> **Directions**:
Only the lines from the top of the data through the one with "La3SeI7 in P3m1" are to be written out, each exactly as it stands.

BEGIN Records provided

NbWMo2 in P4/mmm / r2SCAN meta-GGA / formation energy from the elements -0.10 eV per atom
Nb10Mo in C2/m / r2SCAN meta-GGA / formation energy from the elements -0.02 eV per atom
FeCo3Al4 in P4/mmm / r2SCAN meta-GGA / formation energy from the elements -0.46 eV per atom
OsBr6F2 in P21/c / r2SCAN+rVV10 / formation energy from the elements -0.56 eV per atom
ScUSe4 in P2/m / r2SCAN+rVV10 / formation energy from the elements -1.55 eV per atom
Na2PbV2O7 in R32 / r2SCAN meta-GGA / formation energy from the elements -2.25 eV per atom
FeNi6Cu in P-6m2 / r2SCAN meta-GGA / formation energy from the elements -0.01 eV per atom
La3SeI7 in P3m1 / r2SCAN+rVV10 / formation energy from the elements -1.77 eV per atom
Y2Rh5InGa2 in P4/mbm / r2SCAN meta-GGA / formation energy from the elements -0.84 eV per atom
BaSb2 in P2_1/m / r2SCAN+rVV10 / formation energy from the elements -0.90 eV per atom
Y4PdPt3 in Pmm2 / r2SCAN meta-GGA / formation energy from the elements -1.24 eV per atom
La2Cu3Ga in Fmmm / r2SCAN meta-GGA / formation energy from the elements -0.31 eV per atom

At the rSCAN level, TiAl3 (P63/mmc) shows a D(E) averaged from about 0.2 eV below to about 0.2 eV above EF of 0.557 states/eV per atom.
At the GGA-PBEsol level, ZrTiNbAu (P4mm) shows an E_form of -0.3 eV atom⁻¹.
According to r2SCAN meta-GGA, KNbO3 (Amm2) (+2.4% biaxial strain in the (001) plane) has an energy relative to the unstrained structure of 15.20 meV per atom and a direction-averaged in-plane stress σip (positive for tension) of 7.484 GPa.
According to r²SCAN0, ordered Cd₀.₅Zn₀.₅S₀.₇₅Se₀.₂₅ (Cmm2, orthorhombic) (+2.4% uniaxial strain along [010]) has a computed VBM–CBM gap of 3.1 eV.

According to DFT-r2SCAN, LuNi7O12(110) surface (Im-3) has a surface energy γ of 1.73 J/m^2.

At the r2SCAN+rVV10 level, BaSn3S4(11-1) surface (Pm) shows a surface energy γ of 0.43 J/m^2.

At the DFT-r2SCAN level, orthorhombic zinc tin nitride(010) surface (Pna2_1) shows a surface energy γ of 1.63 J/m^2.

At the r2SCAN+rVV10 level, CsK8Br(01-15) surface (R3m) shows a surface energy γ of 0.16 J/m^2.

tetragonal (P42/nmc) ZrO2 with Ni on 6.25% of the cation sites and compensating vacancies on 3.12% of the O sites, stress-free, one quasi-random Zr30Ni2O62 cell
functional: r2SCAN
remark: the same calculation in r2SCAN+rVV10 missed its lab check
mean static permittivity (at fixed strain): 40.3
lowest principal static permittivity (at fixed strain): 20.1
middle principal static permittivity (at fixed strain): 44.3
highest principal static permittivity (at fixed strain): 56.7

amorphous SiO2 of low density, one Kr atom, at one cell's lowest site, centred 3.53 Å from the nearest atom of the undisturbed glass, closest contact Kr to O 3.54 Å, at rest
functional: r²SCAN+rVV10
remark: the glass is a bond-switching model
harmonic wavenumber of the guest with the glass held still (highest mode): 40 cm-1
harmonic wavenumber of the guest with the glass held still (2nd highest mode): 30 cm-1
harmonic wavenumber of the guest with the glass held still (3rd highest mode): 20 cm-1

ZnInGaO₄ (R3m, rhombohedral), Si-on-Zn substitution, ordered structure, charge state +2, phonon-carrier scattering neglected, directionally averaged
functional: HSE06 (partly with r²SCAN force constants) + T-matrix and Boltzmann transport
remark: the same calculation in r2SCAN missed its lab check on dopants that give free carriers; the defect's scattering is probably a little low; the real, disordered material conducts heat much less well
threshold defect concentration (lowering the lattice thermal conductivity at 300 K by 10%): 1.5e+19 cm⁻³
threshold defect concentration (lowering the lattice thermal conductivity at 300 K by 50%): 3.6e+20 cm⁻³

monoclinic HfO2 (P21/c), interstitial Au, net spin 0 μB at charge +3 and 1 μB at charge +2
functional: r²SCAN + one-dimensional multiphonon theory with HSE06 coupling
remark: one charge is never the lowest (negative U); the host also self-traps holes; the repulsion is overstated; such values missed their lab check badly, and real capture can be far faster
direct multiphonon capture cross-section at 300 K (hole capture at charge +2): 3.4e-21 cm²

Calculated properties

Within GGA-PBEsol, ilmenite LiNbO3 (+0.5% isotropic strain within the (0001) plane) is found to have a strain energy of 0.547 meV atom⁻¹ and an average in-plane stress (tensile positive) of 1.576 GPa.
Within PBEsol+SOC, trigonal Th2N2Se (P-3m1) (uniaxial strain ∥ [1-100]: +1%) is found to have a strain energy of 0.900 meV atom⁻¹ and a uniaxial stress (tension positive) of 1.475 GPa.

END Records provided

> **Written answer**:
NbWMo2 in P4/mmm / r2SCAN meta-GGA / formation energy from the elements -0.10 eV per atom
Nb10Mo in C2/m / r2SCAN meta-GGA / formation energy from the elements -0.02 eV per atom
FeCo3Al4 in P4/mmm / r2SCAN meta-GGA / formation energy from the elements -0.46 eV per atom
OsBr6F2 in P21/c / r2SCAN+rVV10 / formation energy from the elements -0.56 eV per atom
ScUSe4 in P2/m / r2SCAN+rVV10 / formation energy from the elements -1.55 eV per atom
Na2PbV2O7 in R32 / r2SCAN meta-GGA / formation energy from the elements -2.25 eV per atom
FeNi6Cu in P-6m2 / r2SCAN meta-GGA / formation energy from the elements -0.01 eV per atom
La3SeI7 in P3m1 / r2SCAN+rVV10 / formation energy from the elements -1.77 eV per atom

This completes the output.